:: REQUIRED WORK ::
The answer should be an exact copy of the lines from the one with "chalcopyrite silver aluminum" through the end of the listing below, with no other lines.
* * * * *
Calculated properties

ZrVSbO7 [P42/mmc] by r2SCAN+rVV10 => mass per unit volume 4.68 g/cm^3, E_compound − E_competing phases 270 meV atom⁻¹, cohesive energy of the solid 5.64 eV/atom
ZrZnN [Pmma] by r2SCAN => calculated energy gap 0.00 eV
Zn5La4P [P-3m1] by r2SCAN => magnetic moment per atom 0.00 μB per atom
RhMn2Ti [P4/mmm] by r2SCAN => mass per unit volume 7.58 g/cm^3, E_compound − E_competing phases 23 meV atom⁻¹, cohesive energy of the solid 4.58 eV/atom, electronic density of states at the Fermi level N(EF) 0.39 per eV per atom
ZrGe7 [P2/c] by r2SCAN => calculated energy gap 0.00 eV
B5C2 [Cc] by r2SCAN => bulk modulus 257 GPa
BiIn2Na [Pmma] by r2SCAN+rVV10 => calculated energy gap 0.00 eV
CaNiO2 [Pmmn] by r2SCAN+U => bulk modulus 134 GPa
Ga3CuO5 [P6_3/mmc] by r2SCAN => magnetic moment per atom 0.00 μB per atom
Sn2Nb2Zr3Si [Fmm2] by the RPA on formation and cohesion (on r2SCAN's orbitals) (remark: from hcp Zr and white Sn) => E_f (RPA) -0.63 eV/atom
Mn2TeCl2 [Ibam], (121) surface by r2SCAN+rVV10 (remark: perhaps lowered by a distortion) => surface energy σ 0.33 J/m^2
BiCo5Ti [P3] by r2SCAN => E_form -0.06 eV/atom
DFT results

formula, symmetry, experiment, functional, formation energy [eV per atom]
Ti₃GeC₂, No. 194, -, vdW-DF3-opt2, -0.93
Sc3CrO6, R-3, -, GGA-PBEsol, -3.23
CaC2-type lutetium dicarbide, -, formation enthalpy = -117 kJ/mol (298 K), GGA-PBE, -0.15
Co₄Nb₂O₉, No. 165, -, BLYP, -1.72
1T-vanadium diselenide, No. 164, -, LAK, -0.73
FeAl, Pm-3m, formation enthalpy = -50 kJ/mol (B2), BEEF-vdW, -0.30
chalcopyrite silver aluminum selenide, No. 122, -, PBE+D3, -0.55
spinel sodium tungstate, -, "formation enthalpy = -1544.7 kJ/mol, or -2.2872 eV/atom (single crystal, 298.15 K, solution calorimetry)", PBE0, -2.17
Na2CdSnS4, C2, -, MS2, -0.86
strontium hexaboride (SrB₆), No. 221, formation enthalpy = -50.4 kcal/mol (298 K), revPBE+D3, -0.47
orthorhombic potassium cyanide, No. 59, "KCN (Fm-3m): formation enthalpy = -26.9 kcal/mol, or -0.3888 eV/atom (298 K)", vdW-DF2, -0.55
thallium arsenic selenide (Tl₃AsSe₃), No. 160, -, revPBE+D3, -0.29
* * * * *
:: RESPONSE ::
chalcopyrite silver aluminum selenide, No. 122, -, PBE+D3, -0.55
spinel sodium tungstate, -, "formation enthalpy = -1544.7 kJ/mol, or -2.2872 eV/atom (single crystal, 298.15 K, solution calorimetry)", PBE0, -2.17
Na2CdSnS4, C2, -, MS2, -0.86
strontium hexaboride (SrB₆), No. 221, formation enthalpy = -50.4 kcal/mol (298 K), revPBE+D3, -0.47
orthorhombic potassium cyanide, No. 59, "KCN (Fm-3m): formation enthalpy = -26.9 kcal/mol, or -0.3888 eV/atom (298 K)", vdW-DF2, -0.55
thallium arsenic selenide (Tl₃AsSe₃), No. 160, -, revPBE+D3, -0.29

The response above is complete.